EXERCISE → Report, from the records below, every line where the word "compound" appears.

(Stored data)

########

Estimates, from a fitted model

For each compound: ML-estimated highest zone-centre phonon frequency [THz]; ML-estimated enthalpy of formation from the elements [eV atom⁻¹]
Na₂S₃Si is 17.8, -1.23
S₃OCl₂ is 28.2, -0.41
potassium thallium fluoride K₃TlF₄ is 5.89, -2.60
Tb(HS)₃ is 70.9, -0.99
sodium magnesium phosphide Na₄MgP₂ is 11.0, -0.56
V-Au-Rh compound VAu₂.₈₅Rh₀.₁₅ is 6.38, -0.05
Fe3C9Se2O9 is 58.2, -0.67
magnesium chromium aluminum oxide Mg₀.₉₉₄Cr₀.₈₇Al₀.₀₀₃O₅.₁₃₁ is 31.4, -1.66
ytterbium silver carbide YbAgC₂ is 41.8, -0.04
LaCr5Si6 is 13.8, -0.39
Nb₂Cu₃ZnTeO₁₁ is 27.0, -1.76
IOF₃ is 25.7, -1.22
Sr0.28Ca0.72I2 [P-3m1] is 5.51, -1.87
molybdenum tungsten sulfide Mo₀.₀₅W₀.₉₅S₂ is 13.6, -0.90
Ca2LuTaO6 [Fm-3m] is 24.9, -3.50
Cs2LaF5 is 11.2, -3.67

########

EXERCISE ANSWER →
For each compound: ML-estimated highest zone-centre phonon frequency [THz]; ML-estimated enthalpy of formation from the elements [eV atom⁻¹]
V-Au-Rh compound VAu₂.₈₅Rh₀.₁₅ is 6.38, -0.05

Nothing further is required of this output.